A full, exact copy of the records below is the required answer.

• RECORDS TO USE:
════════════════════

Estimates, from a fitted model

# ML-estimated band gap [electronvolts]; ML-estimated volume per atom [Å³ per atom]; ML-estimated total thermal conductivity [W/(m K)]; ML-estimated highest phonon frequency [THz]; ML-estimated energy of formation [eV atom⁻¹]
rubidium lead vanadium oxide (RbPbVO4) = 3.1 18.20 1.2 26.9 -2.11
TiCl0.95Au0.05O = 1.9 17.23 3.9 19.8 -2.62
magnesium mercury sulfide (Mg0.99Hg0.01S) = 5.2 17.64 7.5 7.64 -1.73
ZnI1.8Br0.2O6 = 3.9 15.07 1.2 25.9 -0.64
Bi1.18Sb0.82Se3 = 0.8 27.6 0.61 6.08 -0.27
Ba2Ni0.85Cu0.15MoO6 = 2.0 13.05 2.9 24.2 -2.52
mercury oxide (HgO9) = 2.4 15.08 1.2 40.2 0.11
Tl4Hg(SnSe3)2 = 1.2 29.1 0.31 6.67 -0.39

════════════════════

• EXERCISE OUTPUT:
Estimates, from a fitted model

# ML-estimated band gap [electronvolts]; ML-estimated volume per atom [Å³ per atom]; ML-estimated total thermal conductivity [W/(m K)]; ML-estimated highest phonon frequency [THz]; ML-estimated energy of formation [eV atom⁻¹]
rubidium lead vanadium oxide (RbPbVO4) = 3.1 18.20 1.2 26.9 -2.11
TiCl0.95Au0.05O = 1.9 17.23 3.9 19.8 -2.62
magnesium mercury sulfide (Mg0.99Hg0.01S) = 5.2 17.64 7.5 7.64 -1.73
ZnI1.8Br0.2O6 = 3.9 15.07 1.2 25.9 -0.64
Bi1.18Sb0.82Se3 = 0.8 27.6 0.61 6.08 -0.27
Ba2Ni0.85Cu0.15MoO6 = 2.0 13.05 2.9 24.2 -2.52
mercury oxide (HgO9) = 2.4 15.08 1.2 40.2 0.11
Tl4Hg(SnSe3)2 = 1.2 29.1 0.31 6.67 -0.39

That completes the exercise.